Task description: Write out all of the entries exactly as given.

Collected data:
--------
This document contains no calculations or measurements, only machine-learned estimates of what each named method would give. Some random noise has been added.

The segregation energy that surrogate r2SCAN meta-GGA assigns to one nickel atom in an interstitial position at the boundary between Ge(001) and a film of Pt3Si (remark: an idealized interface) is about -1.87 eV.
Going by surrogate r2SCAN meta-GGA, the segregation energy (dopant energy at the best interface site minus that inside the semiconductor) for chlorine at an interstitial site at the interface of TiB2 on Si(111) (remark: an idealized interface) should be -1.5 eV.
The surrogate r2SCAN meta-GGA result for the segregation energy (final minus initial energy as the dopant leaves the semiconductor interior for the best interface site) of substitutional antimony on the Si site at the junction of Ru and SiGe(110) (remark: an idealized interface) is about -1.3 eV.
Our surrogate r2SCAN meta-GGA estimate of the interfacial dopant segregation energy for silicon occupying one Ge site in the interfacial region of Zr3Si2/Ge(111) (remark: an idealized interface) is -0.2 eV.
Result for boron on the Ge sublattice at the Ge(111) face beneath a layer of Zr5Ge3 (remark: an idealized interface), surrogate r2SCAN meta-GGA level, dopant segregation energy (best interface site relative to the semiconductor interior, negative if the interface is preferred): -0.36 eV.
For the Se_Si substitutional defect at the interface of Si(001) with an overlayer of amorphous La0.8Si0.2O1.6 (remark: an idealized interface; a learned potential made the glass), we find the surrogate r2SCAN meta-GGA segregation energy (best interface site versus semiconductor bulk, negative values favour pile-up) to be -0.25 eV.
Turning to bismuth on the Ge sublattice placed at the LaCu2 (relaxed from COD 1524225)-on-Ge(110) interface (remark: an idealized interface), the surrogate r2SCAN meta-GGA segregation energy per atom (most stable interface position minus a position inside the semiconductor) amounts to about -1.39 eV.
[surrogate r2SCAN meta-GGA] The minimum segregation energy (interface minus semiconductor interior, at the most favourable site) for an extra boron atom between lattice sites at the plane of contact between TiPt3 and Si(001) (remark: an idealized interface) is -1.9 eV.
At the surrogate r2SCAN meta-GGA level, the interface segregation energy for sulfur at a site normally held by Si in the interfacial region of PdGa (relaxed from COD 8103055)/Si(111) (remark: an idealized interface) is -2.34 eV.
--------
Written response:
This document contains no calculations or measurements, only machine-learned estimates of what each named method would give. Some random noise has been added.

The segregation energy that surrogate r2SCAN meta-GGA assigns to one nickel atom in an interstitial position at the boundary between Ge(001) and a film of Pt3Si (remark: an idealized interface) is about -1.87 eV.
Going by surrogate r2SCAN meta-GGA, the segregation energy (dopant energy at the best interface site minus that inside the semiconductor) for chlorine at an interstitial site at the interface of TiB2 on Si(111) (remark: an idealized interface) should be -1.5 eV.
The surrogate r2SCAN meta-GGA result for the segregation energy (final minus initial energy as the dopant leaves the semiconductor interior for the best interface site) of substitutional antimony on the Si site at the junction of Ru and SiGe(110) (remark: an idealized interface) is about -1.3 eV.
Our surrogate r2SCAN meta-GGA estimate of the interfacial dopant segregation energy for silicon occupying one Ge site in the interfacial region of Zr3Si2/Ge(111) (remark: an idealized interface) is -0.2 eV.
Result for boron on the Ge sublattice at the Ge(111) face beneath a layer of Zr5Ge3 (remark: an idealized interface), surrogate r2SCAN meta-GGA level, dopant segregation energy (best interface site relative to the semiconductor interior, negative if the interface is preferred): -0.36 eV.
For the Se_Si substitutional defect at the interface of Si(001) with an overlayer of amorphous La0.8Si0.2O1.6 (remark: an idealized interface; a learned potential made the glass), we find the surrogate r2SCAN meta-GGA segregation energy (best interface site versus semiconductor bulk, negative values favour pile-up) to be -0.25 eV.
Turning to bismuth on the Ge sublattice placed at the LaCu2 (relaxed from COD 1524225)-on-Ge(110) interface (remark: an idealized interface), the surrogate r2SCAN meta-GGA segregation energy per atom (most stable interface position minus a position inside the semiconductor) amounts to about -1.39 eV.
[surrogate r2SCAN meta-GGA] The minimum segregation energy (interface minus semiconductor interior, at the most favourable site) for an extra boron atom between lattice sites at the plane of contact between TiPt3 and Si(001) (remark: an idealized interface) is -1.9 eV.
At the surrogate r2SCAN meta-GGA level, the interface segregation energy for sulfur at a site normally held by Si in the interfacial region of PdGa (relaxed from COD 8103055)/Si(111) (remark: an idealized interface) is -2.34 eV.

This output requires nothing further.